DIRECTIONS: The expected answer is the set of lines in the data below between the line holding "orthorhombic Zr-Ir-Cu compound" and the line holding "mode) 57.98 cm-1", inclusive, written out exactly.

[Opening RECORDS section]

Computed values

crystal	space group	case	theory	remark	result
Y2RhSi2	P4/mbm	-	DFT (PBEsol)	-	lowest optical-branch frequency at the BZ center (negative for an imaginary mode) 30.97 cm-1
orthorhombic Zr-Ir-Cu compound ZrIrCu	#63	at p = 15 GPa	DFT (r2SCAN)	-	lowest optical-branch frequency at the BZ center (negative for an imaginary mode) 98.06 cm-1
monoclinic indium gallium sulfide InGaS2	#11	biaxially strained by +2.4% in the (010) plane	MACE-MPA-0 (machine-learned potential)	-	lowest optical-branch frequency at the BZ center (negative for an imaginary mode) 22.77 cm-1
monoclinic ScAg3As2O8	#12	at p = 2 GPa	DFT (PBEsol)	-	lowest optical-branch frequency at the BZ center (negative for an imaginary mode) -33.85 cm-1
4H-silver	#194	biaxially strained by -1% in the (0001) plane	PET-OMAD-S (machine-learned potential)	-	lowest optical-branch frequency at the BZ center (negative for an imaginary mode) 57.98 cm-1
Hf2N	Pnnm	-	SevenNet-0 (machine-learned potential)	-	lowest optical-branch frequency at the BZ center (negative for an imaginary mode) 68.68 cm-1
rhombohedral Cu2TeI6	#148	-	HSE06+D3	-	lowest optical-branch frequency at the BZ center (negative for an imaginary mode) 32.68 cm-1
trigonal CsKAsH	#156	-	DFT (r2SCAN)	-	lowest optical-branch frequency at the BZ center (negative for an imaginary mode) 47.45 cm-1
cubic Rb3SeO4H	#215	in the Cs3SeO4H lattice	SG4	-	lowest optical-branch frequency at the BZ center (negative for an imaginary mode) 38.97 cm-1; mean clamped-ion dielectric constant 2.392; long-wavelength refractive index n_∞ averaged over polarisation directions 1.547; extraordinary minus ordinary refractive index 0.000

[Closing RECORDS section]

EXPECTED ANSWER:
orthorhombic Zr-Ir-Cu compound ZrIrCu	#63	at p = 15 GPa	DFT (r2SCAN)	-	lowest optical-branch frequency at the BZ center (negative for an imaginary mode) 98.06 cm-1
monoclinic indium gallium sulfide InGaS2	#11	biaxially strained by +2.4% in the (010) plane	MACE-MPA-0 (machine-learned potential)	-	lowest optical-branch frequency at the BZ center (negative for an imaginary mode) 22.77 cm-1
monoclinic ScAg3As2O8	#12	at p = 2 GPa	DFT (PBEsol)	-	lowest optical-branch frequency at the BZ center (negative for an imaginary mode) -33.85 cm-1
4H-silver	#194	biaxially strained by -1% in the (0001) plane	PET-OMAD-S (machine-learned potential)	-	lowest optical-branch frequency at the BZ center (negative for an imaginary mode) 57.98 cm-1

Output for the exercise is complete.